_What to produce_
Scan the data below for the string "shear". Show every line where it turns up.

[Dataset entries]
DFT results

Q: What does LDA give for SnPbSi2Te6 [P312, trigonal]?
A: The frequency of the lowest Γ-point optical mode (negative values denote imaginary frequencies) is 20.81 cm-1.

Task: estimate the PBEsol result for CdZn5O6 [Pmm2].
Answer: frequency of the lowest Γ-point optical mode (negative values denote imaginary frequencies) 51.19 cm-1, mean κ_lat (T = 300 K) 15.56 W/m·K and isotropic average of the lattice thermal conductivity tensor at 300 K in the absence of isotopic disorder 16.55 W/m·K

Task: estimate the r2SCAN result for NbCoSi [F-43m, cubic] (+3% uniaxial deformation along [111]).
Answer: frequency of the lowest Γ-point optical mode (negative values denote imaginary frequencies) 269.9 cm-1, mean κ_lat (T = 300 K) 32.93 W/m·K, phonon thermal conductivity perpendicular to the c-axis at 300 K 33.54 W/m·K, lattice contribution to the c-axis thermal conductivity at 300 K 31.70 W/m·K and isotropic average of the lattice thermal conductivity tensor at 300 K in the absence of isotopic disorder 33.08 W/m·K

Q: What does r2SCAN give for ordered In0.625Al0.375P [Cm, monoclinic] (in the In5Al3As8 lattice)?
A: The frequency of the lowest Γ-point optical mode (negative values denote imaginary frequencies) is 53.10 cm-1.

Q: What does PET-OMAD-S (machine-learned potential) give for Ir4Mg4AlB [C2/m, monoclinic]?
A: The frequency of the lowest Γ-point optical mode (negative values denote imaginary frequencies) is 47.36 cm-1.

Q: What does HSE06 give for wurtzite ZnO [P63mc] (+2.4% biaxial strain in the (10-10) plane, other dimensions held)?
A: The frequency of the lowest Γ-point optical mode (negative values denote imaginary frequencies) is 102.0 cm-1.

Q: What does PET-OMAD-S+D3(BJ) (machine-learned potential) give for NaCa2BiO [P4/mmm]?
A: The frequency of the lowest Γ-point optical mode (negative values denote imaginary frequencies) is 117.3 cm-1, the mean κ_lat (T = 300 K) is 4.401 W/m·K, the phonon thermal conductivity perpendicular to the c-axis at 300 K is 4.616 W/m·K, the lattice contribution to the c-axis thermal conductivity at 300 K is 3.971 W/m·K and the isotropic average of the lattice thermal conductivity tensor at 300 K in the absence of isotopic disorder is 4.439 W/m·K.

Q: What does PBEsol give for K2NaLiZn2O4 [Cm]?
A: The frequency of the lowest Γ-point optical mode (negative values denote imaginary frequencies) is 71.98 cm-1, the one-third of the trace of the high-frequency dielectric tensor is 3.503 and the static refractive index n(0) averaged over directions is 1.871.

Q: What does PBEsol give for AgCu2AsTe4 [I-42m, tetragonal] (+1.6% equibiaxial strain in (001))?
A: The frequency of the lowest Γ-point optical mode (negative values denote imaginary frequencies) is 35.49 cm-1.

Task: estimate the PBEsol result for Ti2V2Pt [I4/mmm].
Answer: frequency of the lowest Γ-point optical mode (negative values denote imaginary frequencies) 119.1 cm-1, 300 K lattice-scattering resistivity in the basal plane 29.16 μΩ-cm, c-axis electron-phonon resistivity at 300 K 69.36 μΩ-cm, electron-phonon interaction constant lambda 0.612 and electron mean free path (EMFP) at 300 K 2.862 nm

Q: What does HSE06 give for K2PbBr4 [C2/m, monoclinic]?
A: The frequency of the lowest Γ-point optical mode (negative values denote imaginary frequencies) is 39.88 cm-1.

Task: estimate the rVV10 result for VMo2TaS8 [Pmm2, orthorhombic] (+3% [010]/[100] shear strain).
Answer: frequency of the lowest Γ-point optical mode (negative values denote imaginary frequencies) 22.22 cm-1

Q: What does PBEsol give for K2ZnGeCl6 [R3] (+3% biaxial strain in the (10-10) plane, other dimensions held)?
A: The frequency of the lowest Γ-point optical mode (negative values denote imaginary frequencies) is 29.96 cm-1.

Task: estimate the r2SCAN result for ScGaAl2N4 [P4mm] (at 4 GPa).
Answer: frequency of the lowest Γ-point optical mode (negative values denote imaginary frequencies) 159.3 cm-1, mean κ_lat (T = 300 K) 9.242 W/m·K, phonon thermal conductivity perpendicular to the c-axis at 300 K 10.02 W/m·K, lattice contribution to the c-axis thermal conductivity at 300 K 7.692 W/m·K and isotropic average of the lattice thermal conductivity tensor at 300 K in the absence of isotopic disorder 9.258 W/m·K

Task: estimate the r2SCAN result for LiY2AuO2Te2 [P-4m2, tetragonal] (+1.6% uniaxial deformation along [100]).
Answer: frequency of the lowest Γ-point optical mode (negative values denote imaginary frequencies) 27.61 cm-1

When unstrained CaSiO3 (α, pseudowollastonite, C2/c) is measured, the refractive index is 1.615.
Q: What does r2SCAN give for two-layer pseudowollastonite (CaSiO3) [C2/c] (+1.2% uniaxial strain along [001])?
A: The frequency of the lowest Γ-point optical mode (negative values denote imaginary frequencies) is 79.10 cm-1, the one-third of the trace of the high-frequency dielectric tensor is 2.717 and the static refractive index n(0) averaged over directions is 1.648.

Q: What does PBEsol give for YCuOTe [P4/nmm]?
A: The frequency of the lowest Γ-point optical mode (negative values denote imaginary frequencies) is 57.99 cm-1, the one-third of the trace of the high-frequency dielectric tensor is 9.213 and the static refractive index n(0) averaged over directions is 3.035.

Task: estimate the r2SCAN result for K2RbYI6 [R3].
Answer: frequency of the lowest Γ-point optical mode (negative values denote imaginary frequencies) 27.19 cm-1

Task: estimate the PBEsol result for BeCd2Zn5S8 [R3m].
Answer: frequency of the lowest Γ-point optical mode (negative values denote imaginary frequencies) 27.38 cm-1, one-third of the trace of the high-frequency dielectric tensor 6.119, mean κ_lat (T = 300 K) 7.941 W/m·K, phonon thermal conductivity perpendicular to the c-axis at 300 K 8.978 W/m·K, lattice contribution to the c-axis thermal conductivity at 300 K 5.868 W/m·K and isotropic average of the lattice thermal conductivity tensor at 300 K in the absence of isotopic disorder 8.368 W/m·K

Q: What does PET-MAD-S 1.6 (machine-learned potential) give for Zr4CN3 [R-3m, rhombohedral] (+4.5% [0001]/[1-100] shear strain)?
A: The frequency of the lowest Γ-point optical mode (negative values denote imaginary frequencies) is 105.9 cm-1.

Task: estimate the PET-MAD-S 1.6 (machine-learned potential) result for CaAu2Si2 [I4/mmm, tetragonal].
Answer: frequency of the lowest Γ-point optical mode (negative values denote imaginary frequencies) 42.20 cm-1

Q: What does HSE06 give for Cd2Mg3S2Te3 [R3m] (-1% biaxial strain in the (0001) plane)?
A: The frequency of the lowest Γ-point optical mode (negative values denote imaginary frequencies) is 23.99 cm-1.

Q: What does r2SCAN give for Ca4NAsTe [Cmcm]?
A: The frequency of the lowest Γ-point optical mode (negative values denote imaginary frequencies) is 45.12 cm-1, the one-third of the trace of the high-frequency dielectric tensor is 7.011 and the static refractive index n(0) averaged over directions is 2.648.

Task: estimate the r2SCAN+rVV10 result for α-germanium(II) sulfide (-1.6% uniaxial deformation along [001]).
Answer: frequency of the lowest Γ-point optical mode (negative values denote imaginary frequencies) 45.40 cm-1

_Worked solution_
Task: estimate the rVV10 result for VMo2TaS8 [Pmm2, orthorhombic] (+3% [010]/[100] shear strain).
Q: What does PET-MAD-S 1.6 (machine-learned potential) give for Zr4CN3 [R-3m, rhombohedral] (+4.5% [0001]/[1-100] shear strain)?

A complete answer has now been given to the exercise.